* _WHAT THIS TASK INVOLVES_: For the entries below, how many lines contain the word "without"? Reply with the number and nothing else.

Stored items:
************
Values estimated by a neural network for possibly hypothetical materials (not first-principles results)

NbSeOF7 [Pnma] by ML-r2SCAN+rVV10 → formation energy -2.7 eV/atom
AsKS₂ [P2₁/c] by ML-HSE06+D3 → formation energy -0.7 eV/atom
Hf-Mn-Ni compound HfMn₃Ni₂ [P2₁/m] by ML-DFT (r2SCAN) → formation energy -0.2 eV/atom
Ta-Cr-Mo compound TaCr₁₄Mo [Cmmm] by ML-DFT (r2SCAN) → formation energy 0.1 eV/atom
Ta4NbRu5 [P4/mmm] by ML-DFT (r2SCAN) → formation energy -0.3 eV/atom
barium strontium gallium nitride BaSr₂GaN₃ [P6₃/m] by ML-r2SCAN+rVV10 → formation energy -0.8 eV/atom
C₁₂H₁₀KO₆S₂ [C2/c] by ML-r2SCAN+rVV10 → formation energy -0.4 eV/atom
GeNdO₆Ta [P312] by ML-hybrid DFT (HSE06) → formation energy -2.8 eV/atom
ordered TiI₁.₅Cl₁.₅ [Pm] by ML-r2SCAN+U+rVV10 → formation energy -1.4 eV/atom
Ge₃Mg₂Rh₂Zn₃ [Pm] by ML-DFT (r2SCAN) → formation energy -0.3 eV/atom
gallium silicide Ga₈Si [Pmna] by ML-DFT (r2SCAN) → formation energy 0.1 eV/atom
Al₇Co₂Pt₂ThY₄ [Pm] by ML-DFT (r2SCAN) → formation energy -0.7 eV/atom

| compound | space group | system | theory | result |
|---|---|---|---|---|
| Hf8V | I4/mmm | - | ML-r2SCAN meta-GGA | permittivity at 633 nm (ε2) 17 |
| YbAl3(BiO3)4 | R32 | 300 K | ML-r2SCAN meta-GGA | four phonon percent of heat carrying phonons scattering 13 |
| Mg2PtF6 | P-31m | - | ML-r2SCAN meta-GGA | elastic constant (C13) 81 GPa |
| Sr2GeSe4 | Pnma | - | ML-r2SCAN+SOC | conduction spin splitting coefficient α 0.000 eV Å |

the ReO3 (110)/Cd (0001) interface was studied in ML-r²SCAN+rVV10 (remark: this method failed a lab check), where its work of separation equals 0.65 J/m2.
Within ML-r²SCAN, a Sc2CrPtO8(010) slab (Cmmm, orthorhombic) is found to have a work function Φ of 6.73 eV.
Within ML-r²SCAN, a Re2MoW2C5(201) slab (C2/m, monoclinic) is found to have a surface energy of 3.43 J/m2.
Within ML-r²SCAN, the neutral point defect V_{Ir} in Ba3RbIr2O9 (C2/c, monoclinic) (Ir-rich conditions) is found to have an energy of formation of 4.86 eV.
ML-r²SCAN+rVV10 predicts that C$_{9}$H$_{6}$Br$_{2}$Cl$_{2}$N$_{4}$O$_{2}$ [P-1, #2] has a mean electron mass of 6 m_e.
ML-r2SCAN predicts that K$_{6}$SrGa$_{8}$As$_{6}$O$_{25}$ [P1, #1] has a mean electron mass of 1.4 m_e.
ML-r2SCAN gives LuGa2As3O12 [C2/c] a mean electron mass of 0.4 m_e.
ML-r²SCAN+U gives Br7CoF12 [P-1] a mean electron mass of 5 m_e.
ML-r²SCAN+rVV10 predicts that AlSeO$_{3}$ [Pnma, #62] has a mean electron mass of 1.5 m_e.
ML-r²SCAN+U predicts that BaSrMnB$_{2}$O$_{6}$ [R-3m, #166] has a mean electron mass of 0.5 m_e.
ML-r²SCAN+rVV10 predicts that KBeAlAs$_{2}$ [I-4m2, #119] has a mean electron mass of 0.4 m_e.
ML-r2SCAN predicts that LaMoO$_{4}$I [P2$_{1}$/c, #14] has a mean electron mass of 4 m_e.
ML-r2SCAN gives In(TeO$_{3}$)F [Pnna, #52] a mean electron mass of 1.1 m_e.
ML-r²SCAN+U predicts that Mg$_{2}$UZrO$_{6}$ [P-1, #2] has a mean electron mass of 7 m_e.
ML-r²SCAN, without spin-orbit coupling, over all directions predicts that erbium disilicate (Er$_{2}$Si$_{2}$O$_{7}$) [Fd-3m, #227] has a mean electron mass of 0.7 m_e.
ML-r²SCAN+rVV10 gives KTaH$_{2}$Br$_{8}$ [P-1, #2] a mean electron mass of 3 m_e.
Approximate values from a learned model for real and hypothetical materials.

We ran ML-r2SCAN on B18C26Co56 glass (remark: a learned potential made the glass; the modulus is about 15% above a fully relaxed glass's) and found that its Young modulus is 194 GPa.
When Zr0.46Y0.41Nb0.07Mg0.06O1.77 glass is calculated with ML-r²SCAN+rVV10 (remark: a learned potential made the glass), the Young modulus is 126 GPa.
************
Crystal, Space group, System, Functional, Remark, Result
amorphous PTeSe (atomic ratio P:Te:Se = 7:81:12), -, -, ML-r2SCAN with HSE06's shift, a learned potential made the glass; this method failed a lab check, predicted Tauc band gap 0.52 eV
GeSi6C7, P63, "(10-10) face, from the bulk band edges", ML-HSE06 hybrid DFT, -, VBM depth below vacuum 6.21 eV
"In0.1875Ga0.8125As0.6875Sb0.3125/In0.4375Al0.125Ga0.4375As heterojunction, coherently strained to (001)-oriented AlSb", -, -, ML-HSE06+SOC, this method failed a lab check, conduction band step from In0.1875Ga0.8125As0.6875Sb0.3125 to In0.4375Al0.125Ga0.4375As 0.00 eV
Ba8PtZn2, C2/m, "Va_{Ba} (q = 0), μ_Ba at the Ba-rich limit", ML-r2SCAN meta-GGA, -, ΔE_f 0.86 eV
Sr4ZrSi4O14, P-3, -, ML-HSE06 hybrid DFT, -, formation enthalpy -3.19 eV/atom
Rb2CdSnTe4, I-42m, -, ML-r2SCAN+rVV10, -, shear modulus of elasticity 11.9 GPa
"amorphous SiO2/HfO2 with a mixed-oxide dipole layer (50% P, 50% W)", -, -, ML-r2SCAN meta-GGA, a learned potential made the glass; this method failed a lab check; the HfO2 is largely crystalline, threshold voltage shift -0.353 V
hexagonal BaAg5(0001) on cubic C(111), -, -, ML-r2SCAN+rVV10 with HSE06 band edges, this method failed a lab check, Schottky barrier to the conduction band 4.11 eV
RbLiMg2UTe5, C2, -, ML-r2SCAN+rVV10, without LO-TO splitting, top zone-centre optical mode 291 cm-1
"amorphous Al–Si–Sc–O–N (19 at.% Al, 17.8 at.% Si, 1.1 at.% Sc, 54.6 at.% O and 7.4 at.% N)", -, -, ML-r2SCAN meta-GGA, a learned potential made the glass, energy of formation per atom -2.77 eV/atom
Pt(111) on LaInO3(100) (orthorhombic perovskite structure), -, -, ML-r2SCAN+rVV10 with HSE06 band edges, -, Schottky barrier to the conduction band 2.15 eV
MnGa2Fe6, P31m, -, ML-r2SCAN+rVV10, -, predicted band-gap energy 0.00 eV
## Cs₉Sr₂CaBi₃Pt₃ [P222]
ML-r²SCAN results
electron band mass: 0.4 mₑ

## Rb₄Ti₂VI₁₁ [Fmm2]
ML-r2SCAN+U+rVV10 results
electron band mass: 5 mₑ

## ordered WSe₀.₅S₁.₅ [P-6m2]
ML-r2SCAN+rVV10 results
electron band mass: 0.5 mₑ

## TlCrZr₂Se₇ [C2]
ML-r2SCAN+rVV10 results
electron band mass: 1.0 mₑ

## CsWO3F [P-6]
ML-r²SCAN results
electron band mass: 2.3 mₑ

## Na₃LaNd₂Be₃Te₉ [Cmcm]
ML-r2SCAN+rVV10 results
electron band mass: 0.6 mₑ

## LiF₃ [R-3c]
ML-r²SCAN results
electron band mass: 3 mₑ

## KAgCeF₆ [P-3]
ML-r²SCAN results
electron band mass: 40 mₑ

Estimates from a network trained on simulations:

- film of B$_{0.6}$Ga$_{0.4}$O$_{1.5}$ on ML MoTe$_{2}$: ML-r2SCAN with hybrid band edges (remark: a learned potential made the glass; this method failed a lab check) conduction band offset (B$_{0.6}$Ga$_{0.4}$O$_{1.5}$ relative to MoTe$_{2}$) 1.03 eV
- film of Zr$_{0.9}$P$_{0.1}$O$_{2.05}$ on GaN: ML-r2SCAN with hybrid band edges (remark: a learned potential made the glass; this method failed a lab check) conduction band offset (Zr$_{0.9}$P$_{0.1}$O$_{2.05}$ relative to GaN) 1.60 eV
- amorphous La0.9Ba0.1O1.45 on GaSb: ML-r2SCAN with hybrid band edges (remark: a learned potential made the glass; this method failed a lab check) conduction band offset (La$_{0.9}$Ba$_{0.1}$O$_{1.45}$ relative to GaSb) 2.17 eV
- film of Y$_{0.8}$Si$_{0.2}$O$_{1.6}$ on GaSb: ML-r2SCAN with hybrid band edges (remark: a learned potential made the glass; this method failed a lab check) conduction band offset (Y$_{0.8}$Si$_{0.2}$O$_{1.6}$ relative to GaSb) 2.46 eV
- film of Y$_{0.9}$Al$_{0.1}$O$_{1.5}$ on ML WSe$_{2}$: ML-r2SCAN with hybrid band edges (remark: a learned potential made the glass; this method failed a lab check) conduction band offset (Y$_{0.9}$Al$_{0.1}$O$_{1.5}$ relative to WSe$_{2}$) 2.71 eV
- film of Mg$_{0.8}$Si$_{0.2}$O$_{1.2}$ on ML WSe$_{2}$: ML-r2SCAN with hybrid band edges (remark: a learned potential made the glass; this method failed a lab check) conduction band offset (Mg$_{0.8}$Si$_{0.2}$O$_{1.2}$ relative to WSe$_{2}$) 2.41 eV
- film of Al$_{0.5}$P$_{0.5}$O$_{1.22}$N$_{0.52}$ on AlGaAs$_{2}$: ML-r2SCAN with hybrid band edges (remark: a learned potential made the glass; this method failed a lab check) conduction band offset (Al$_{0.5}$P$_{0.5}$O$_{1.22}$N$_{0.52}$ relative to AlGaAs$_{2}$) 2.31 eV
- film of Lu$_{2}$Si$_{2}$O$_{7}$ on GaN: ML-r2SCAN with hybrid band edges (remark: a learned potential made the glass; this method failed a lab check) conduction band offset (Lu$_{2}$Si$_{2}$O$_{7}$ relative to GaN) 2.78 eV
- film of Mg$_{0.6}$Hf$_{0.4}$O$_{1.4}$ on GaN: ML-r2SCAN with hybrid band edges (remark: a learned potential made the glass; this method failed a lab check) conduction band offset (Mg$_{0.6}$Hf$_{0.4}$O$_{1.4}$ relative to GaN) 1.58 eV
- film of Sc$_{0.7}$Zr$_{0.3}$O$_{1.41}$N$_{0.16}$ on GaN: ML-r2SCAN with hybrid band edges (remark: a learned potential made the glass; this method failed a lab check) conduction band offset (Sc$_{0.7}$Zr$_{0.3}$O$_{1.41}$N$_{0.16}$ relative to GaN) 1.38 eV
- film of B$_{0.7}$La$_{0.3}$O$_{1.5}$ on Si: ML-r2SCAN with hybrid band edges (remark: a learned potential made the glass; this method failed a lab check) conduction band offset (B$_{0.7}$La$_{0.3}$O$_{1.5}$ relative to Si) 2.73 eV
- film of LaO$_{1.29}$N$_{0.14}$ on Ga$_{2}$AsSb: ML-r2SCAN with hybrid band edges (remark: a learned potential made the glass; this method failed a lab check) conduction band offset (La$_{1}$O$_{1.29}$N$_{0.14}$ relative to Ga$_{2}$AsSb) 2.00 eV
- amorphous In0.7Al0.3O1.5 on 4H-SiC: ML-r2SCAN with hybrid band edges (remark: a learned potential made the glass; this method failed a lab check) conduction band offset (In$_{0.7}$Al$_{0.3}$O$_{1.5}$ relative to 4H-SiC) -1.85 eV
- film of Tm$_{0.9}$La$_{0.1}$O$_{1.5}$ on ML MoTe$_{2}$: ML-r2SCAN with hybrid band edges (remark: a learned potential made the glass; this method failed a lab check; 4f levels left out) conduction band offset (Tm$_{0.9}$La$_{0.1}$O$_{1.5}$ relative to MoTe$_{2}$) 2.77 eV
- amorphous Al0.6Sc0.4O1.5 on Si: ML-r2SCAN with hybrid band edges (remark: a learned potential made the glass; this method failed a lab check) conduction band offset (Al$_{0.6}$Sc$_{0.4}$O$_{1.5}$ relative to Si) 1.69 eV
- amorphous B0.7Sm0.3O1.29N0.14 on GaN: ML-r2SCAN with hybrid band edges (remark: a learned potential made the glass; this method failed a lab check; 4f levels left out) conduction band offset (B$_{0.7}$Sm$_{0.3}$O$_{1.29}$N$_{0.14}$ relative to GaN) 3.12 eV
************
* _SOLUTION TO THE EXERCISE_: 2